* **What to do**:
All lines up to and including the one that contains "rhombohedral Sr2CaAs2O8, R-3m, valence-band" are to be transcribed exactly, starting from the first line of the records.

* **Records provided**:

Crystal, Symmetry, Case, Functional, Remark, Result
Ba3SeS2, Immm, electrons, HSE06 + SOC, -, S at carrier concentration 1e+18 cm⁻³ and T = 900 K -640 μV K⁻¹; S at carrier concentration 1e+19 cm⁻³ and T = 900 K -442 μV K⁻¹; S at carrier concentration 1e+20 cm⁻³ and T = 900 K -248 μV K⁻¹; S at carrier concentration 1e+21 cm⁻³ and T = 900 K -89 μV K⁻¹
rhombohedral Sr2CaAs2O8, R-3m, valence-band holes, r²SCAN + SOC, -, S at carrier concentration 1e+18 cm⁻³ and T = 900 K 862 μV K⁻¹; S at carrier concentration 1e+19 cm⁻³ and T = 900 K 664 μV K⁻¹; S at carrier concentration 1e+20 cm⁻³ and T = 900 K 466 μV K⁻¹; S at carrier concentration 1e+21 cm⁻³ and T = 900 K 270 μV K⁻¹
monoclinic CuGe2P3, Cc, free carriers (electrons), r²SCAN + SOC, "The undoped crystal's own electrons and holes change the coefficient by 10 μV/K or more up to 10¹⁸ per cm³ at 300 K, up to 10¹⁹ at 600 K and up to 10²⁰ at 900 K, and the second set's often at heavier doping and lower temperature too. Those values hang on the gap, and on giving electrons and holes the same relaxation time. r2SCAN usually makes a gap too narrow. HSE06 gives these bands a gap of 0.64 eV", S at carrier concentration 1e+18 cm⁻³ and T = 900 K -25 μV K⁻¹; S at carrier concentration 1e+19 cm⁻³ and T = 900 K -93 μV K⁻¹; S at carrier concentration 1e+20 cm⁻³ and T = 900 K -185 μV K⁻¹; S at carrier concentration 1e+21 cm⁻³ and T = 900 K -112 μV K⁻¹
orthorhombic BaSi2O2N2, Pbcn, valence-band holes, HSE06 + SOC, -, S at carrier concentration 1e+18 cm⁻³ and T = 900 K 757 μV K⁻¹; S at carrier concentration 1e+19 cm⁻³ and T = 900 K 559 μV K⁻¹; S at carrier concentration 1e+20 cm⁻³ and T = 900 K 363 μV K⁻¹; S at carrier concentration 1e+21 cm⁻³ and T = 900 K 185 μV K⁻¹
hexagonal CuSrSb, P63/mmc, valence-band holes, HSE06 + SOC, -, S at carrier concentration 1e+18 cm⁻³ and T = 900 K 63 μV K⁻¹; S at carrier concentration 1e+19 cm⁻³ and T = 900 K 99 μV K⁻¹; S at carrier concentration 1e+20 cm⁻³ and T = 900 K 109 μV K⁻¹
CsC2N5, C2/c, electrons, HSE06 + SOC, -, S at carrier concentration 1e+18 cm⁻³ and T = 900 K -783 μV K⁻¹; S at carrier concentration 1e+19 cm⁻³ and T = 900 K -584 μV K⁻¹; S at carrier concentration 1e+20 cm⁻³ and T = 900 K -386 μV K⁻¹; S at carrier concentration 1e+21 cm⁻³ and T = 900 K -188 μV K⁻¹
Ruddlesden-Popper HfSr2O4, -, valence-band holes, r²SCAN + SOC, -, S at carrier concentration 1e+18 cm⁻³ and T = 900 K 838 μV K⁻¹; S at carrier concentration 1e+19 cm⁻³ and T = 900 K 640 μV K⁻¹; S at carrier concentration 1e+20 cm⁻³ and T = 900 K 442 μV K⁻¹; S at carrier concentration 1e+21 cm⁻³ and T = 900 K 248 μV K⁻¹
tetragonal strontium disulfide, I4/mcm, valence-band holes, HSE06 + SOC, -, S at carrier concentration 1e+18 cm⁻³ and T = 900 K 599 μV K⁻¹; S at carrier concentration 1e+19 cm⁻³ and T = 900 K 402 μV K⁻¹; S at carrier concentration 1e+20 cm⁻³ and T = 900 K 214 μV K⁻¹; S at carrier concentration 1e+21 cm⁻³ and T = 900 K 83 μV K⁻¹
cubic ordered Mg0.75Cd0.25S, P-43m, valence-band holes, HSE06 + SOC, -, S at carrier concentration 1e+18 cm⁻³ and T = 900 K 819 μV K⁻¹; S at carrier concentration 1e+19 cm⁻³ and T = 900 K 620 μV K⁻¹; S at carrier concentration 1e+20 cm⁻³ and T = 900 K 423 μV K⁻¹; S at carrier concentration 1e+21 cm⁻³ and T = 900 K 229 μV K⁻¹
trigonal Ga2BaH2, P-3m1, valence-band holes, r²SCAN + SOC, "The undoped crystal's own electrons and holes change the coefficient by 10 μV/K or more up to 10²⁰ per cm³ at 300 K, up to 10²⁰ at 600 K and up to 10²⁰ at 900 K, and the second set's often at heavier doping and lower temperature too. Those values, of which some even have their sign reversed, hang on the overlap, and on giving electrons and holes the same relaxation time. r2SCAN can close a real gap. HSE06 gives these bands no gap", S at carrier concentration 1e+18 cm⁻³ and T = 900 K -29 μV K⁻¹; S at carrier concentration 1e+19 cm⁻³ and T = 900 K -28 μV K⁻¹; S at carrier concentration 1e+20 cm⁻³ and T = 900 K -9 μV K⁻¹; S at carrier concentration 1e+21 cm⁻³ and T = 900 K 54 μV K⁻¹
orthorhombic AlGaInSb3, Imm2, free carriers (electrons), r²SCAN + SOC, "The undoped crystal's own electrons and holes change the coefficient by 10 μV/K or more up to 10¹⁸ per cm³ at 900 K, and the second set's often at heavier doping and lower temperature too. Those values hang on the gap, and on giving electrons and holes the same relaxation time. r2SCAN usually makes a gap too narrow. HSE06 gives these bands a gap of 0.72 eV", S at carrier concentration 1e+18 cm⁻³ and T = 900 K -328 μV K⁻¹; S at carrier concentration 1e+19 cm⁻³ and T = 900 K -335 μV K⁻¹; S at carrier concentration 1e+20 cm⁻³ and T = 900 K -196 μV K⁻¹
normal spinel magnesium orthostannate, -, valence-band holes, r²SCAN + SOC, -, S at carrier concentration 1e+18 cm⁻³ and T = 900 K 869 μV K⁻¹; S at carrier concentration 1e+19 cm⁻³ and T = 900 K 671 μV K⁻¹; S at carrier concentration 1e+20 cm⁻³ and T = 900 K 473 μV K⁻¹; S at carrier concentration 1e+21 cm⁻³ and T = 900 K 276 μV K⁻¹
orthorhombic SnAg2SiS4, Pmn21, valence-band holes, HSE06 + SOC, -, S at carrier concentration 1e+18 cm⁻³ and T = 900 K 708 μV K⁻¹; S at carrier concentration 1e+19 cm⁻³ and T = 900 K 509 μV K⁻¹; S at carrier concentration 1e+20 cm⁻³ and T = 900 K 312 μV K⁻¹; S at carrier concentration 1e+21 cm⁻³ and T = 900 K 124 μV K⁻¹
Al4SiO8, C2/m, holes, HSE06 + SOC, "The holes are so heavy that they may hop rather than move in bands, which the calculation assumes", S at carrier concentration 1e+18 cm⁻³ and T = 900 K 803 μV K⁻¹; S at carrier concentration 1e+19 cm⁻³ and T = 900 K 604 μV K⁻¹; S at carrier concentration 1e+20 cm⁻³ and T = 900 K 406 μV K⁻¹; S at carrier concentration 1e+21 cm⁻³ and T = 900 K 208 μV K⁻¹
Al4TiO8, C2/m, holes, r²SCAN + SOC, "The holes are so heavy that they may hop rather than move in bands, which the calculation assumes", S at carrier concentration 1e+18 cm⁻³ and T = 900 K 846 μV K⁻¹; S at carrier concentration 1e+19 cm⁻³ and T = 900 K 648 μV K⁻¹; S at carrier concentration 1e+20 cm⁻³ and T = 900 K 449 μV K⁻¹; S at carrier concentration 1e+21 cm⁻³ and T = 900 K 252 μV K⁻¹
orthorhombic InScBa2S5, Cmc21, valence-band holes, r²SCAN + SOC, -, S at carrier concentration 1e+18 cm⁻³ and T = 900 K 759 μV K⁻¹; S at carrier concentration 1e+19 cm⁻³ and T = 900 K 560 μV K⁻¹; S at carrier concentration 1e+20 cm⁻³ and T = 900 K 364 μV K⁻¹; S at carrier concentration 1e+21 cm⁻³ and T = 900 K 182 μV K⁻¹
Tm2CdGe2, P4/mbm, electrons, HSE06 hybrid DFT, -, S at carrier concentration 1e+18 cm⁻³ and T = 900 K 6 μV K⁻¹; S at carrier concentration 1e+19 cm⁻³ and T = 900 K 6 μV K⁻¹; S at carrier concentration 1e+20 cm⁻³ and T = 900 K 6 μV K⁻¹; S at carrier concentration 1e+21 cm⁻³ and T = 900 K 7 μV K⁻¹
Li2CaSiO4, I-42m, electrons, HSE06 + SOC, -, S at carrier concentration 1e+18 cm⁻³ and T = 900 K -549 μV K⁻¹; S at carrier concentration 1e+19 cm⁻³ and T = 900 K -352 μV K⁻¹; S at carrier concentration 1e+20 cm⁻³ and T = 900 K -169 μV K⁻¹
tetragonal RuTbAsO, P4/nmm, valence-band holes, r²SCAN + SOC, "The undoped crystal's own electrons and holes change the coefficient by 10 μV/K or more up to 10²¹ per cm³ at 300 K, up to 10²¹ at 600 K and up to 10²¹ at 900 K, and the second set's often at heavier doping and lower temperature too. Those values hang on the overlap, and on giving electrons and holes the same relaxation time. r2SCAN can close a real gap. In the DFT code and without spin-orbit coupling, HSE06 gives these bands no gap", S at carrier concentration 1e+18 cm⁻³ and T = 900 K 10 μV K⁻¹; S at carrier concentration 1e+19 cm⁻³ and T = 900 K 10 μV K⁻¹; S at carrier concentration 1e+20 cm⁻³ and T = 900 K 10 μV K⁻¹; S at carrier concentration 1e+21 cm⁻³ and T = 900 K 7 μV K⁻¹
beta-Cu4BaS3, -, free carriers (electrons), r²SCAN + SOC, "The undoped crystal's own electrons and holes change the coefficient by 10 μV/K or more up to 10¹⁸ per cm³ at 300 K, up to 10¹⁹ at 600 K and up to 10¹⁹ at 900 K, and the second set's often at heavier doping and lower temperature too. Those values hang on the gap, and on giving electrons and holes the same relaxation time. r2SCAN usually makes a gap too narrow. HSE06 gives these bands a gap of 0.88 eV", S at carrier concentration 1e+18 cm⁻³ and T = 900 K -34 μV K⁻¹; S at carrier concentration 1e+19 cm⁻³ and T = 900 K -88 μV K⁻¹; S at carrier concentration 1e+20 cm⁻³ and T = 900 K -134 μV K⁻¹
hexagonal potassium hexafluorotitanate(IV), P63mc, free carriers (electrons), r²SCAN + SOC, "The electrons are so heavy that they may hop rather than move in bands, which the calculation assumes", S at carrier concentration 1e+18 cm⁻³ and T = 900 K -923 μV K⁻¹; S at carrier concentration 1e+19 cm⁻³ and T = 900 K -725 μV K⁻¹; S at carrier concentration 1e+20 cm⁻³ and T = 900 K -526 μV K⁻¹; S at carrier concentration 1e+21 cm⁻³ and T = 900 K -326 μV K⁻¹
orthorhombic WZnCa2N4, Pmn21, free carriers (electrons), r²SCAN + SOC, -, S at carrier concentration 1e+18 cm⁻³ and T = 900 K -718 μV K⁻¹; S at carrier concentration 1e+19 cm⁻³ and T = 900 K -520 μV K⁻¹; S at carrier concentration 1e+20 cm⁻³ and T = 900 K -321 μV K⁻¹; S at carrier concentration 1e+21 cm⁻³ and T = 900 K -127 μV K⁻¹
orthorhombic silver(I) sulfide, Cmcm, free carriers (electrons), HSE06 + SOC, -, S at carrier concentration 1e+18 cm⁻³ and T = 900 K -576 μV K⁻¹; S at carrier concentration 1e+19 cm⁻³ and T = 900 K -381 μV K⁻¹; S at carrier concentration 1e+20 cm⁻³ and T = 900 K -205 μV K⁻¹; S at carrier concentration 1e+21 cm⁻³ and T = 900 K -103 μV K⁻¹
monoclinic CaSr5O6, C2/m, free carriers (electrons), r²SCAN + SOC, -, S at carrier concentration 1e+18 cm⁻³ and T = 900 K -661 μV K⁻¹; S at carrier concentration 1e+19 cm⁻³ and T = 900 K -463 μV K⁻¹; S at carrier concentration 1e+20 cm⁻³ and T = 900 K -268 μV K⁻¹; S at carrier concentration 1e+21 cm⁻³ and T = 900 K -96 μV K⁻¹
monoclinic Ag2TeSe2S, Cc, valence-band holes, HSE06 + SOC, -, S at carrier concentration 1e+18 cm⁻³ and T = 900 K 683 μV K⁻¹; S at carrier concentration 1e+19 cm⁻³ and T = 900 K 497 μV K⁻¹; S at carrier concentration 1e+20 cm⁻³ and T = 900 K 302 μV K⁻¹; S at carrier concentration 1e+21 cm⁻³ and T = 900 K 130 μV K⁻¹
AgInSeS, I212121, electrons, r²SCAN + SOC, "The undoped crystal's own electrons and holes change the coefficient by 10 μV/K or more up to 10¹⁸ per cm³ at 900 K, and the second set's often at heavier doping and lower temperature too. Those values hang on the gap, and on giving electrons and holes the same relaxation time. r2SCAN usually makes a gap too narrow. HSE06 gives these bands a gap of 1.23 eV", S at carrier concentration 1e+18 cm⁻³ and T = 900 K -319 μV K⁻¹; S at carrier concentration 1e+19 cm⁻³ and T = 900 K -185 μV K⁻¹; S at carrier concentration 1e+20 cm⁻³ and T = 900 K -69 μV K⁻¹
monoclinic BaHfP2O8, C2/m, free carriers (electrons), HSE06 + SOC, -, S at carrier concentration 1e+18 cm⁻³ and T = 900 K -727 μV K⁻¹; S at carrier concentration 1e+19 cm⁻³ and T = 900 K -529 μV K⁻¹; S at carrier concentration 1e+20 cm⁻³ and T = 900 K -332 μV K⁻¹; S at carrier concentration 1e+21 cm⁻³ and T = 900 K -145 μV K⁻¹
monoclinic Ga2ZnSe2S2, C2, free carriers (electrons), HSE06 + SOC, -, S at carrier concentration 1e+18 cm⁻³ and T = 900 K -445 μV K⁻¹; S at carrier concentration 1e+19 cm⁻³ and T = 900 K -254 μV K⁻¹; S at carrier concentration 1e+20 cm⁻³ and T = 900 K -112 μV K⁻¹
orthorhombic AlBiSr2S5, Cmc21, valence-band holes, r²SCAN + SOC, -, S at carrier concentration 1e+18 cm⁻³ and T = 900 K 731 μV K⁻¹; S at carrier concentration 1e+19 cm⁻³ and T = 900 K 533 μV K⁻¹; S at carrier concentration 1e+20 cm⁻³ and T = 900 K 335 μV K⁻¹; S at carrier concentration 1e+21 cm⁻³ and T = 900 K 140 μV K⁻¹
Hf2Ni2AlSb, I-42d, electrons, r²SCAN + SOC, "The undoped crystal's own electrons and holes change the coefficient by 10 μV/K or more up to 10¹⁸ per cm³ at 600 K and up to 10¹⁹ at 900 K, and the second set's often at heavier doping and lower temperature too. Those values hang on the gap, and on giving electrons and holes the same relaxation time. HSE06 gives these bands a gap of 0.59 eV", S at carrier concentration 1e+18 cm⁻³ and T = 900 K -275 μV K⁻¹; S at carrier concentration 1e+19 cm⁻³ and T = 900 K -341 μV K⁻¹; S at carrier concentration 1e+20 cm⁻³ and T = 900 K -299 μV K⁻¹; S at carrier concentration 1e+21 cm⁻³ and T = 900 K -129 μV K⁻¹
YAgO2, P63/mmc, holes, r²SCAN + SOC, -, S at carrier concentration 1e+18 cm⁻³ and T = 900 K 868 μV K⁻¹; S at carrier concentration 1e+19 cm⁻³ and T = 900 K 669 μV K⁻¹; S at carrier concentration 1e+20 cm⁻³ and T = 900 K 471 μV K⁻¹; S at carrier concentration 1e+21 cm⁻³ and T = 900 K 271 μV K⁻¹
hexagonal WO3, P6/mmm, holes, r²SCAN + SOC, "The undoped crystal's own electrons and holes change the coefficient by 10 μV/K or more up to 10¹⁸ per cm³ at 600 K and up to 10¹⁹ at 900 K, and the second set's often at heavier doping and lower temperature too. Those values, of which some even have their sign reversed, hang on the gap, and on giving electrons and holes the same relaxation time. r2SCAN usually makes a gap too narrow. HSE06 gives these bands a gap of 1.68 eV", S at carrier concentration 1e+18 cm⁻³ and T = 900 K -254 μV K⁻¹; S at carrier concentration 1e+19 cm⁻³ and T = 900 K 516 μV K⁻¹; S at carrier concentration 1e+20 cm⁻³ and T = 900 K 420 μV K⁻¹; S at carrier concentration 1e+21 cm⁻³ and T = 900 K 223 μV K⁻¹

* **Output**:
Crystal, Symmetry, Case, Functional, Remark, Result
Ba3SeS2, Immm, electrons, HSE06 + SOC, -, S at carrier concentration 1e+18 cm⁻³ and T = 900 K -640 μV K⁻¹; S at carrier concentration 1e+19 cm⁻³ and T = 900 K -442 μV K⁻¹; S at carrier concentration 1e+20 cm⁻³ and T = 900 K -248 μV K⁻¹; S at carrier concentration 1e+21 cm⁻³ and T = 900 K -89 μV K⁻¹
rhombohedral Sr2CaAs2O8, R-3m, valence-band holes, r²SCAN + SOC, -, S at carrier concentration 1e+18 cm⁻³ and T = 900 K 862 μV K⁻¹; S at carrier concentration 1e+19 cm⁻³ and T = 900 K 664 μV K⁻¹; S at carrier concentration 1e+20 cm⁻³ and T = 900 K 466 μV K⁻¹; S at carrier concentration 1e+21 cm⁻³ and T = 900 K 270 μV K⁻¹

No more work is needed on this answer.